*TASK PROMPT*
Once the line containing "LiMg5Ni2O8; P4/mmm; DFT" is found in the entries below, reproduce it and every line after it, stopping at and including the line containing "Rb2Pd3Se4; Fddd; r²SCAN+rVV10;"; reproduce nothing else, and keep each line exact.

*EXTRACTED MATERIAL*
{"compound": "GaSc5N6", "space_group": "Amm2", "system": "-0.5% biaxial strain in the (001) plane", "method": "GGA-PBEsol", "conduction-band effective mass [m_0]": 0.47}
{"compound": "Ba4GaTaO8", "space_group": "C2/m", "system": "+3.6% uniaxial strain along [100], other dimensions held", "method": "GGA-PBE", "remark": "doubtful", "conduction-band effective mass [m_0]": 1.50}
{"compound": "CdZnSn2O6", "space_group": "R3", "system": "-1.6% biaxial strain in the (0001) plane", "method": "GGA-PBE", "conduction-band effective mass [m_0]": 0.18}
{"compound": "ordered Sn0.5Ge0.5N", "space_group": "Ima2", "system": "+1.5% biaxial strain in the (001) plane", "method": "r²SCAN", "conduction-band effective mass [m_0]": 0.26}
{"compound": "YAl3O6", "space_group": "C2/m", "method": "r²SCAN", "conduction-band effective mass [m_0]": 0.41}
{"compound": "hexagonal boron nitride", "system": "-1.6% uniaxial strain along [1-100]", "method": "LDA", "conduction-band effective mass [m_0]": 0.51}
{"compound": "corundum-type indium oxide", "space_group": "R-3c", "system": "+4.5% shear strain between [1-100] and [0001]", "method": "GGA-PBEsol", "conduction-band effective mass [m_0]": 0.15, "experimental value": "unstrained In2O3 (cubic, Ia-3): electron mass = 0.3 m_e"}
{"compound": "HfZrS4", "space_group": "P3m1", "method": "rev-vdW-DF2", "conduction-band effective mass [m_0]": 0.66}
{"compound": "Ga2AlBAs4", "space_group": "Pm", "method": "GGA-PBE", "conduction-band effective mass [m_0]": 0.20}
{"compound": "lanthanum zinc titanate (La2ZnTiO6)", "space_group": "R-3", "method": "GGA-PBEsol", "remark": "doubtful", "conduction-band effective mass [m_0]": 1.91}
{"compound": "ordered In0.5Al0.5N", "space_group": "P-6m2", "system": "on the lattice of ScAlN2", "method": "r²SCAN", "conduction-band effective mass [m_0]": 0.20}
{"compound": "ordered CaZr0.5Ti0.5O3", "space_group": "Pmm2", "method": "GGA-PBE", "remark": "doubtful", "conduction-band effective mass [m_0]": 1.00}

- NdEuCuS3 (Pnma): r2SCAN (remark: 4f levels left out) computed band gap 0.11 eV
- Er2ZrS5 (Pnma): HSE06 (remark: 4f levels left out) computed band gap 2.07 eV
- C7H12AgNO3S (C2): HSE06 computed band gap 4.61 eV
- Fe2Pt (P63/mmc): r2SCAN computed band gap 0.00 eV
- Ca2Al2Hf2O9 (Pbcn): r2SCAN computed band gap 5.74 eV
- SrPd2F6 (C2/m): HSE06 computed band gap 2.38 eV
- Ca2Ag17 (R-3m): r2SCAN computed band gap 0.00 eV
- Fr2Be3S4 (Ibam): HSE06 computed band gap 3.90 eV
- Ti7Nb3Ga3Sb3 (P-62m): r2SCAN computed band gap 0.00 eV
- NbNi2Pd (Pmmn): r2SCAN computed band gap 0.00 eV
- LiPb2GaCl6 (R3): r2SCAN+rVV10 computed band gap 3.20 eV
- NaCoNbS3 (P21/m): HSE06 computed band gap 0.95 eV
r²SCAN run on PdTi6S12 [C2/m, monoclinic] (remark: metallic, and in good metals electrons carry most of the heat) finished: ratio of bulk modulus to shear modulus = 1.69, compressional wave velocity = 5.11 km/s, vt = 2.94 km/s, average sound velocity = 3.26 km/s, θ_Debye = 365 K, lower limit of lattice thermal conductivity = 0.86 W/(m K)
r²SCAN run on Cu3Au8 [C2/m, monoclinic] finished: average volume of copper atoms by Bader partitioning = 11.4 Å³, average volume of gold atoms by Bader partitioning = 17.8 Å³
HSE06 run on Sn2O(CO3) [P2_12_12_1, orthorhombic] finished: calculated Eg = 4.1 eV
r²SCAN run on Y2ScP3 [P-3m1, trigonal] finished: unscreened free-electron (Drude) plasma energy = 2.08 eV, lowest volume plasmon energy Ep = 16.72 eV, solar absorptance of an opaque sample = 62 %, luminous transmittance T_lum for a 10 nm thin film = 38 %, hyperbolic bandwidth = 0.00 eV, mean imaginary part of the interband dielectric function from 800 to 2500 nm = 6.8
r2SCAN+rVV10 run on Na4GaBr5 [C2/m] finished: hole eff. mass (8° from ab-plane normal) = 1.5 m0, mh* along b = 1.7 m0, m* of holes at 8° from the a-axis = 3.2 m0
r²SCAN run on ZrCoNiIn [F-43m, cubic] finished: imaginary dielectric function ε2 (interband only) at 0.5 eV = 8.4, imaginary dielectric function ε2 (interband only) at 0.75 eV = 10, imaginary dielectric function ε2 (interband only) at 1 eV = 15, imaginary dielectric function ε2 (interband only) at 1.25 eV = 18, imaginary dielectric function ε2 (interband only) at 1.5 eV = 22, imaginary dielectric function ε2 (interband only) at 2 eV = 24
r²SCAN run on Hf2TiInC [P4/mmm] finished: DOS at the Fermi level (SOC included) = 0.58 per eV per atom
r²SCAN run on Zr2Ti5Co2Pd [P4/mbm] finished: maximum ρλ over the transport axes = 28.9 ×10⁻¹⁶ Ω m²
---
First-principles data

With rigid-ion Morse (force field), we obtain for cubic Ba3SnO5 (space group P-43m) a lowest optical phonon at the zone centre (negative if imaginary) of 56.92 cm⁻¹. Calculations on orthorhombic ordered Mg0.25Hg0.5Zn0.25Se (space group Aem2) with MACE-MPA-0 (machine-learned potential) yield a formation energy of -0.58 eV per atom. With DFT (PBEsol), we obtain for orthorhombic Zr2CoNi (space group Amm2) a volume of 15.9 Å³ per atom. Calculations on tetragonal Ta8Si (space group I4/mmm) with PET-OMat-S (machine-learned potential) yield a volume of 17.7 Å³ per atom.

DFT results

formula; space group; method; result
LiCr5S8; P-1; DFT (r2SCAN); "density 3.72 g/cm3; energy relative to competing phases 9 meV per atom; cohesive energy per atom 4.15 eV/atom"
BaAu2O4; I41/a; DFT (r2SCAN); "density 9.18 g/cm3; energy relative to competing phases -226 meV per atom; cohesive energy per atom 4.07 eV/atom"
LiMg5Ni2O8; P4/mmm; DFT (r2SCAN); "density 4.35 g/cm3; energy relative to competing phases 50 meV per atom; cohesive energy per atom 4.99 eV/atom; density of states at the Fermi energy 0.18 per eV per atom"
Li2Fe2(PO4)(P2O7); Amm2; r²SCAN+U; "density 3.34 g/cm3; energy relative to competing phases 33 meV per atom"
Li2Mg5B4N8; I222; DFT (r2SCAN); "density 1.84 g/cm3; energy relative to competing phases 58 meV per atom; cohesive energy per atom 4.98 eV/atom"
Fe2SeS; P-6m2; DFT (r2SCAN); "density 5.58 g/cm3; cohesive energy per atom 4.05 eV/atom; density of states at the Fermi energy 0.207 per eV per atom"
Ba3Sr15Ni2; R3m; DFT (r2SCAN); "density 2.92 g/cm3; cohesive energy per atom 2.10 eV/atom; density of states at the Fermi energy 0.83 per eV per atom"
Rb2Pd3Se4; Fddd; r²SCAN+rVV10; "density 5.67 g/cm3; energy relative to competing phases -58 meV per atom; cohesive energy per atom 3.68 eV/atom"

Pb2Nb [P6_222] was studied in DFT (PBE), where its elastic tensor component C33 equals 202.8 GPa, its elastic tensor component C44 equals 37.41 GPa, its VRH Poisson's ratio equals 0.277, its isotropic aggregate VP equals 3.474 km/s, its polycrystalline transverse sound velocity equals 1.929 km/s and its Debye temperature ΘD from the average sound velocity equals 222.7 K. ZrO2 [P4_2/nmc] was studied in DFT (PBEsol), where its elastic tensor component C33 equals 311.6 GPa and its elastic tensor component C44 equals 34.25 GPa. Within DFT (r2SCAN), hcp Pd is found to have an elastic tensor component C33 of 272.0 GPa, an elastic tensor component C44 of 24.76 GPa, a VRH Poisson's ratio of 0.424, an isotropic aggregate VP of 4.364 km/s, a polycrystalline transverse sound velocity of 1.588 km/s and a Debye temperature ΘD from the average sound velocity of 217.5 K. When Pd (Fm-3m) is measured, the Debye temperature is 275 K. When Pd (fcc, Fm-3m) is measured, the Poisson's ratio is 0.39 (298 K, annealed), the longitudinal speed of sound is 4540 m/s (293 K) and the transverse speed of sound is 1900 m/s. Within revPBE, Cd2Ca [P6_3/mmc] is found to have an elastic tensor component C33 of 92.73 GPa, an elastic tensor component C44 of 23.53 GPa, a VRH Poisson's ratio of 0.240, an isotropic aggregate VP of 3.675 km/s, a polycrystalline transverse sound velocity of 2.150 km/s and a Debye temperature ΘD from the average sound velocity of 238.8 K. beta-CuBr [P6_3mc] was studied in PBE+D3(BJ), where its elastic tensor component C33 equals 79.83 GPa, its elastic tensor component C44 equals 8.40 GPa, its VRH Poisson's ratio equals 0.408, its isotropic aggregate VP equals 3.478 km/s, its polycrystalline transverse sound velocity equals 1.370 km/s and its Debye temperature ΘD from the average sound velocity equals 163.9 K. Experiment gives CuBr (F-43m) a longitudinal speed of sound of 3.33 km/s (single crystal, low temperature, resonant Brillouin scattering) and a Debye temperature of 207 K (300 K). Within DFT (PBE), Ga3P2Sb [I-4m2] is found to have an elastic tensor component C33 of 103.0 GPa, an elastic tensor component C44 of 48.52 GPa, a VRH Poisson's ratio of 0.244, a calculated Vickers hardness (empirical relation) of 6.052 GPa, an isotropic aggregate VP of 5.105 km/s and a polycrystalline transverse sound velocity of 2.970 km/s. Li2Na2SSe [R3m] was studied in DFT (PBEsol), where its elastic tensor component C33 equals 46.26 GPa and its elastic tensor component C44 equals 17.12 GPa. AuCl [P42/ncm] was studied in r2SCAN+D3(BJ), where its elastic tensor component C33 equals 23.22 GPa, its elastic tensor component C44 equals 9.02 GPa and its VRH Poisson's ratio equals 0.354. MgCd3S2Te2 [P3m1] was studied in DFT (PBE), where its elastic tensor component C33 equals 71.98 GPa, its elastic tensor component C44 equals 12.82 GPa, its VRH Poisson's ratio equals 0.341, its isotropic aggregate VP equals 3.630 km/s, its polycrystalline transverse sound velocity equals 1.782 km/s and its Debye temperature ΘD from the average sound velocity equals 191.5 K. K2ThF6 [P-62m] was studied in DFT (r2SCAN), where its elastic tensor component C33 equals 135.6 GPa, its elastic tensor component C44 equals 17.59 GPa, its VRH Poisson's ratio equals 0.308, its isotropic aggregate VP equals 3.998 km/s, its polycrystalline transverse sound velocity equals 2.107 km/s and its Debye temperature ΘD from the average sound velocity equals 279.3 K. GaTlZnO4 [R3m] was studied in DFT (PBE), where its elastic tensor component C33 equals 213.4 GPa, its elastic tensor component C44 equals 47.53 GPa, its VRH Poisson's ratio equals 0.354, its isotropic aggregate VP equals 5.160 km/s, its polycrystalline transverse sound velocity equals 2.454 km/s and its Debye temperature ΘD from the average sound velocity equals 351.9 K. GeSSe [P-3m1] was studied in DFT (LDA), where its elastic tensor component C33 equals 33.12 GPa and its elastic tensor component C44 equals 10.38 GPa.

*RESULT OF THE EXERCISE*
LiMg5Ni2O8; P4/mmm; DFT (r2SCAN); "density 4.35 g/cm3; energy relative to competing phases 50 meV per atom; cohesive energy per atom 4.99 eV/atom; density of states at the Fermi energy 0.18 per eV per atom"
Li2Fe2(PO4)(P2O7); Amm2; r²SCAN+U; "density 3.34 g/cm3; energy relative to competing phases 33 meV per atom"
Li2Mg5B4N8; I222; DFT (r2SCAN); "density 1.84 g/cm3; energy relative to competing phases 58 meV per atom; cohesive energy per atom 4.98 eV/atom"
Fe2SeS; P-6m2; DFT (r2SCAN); "density 5.58 g/cm3; cohesive energy per atom 4.05 eV/atom; density of states at the Fermi energy 0.207 per eV per atom"
Ba3Sr15Ni2; R3m; DFT (r2SCAN); "density 2.92 g/cm3; cohesive energy per atom 2.10 eV/atom; density of states at the Fermi energy 0.83 per eV per atom"
Rb2Pd3Se4; Fddd; r²SCAN+rVV10; "density 5.67 g/cm3; energy relative to competing phases -58 meV per atom; cohesive energy per atom 3.68 eV/atom"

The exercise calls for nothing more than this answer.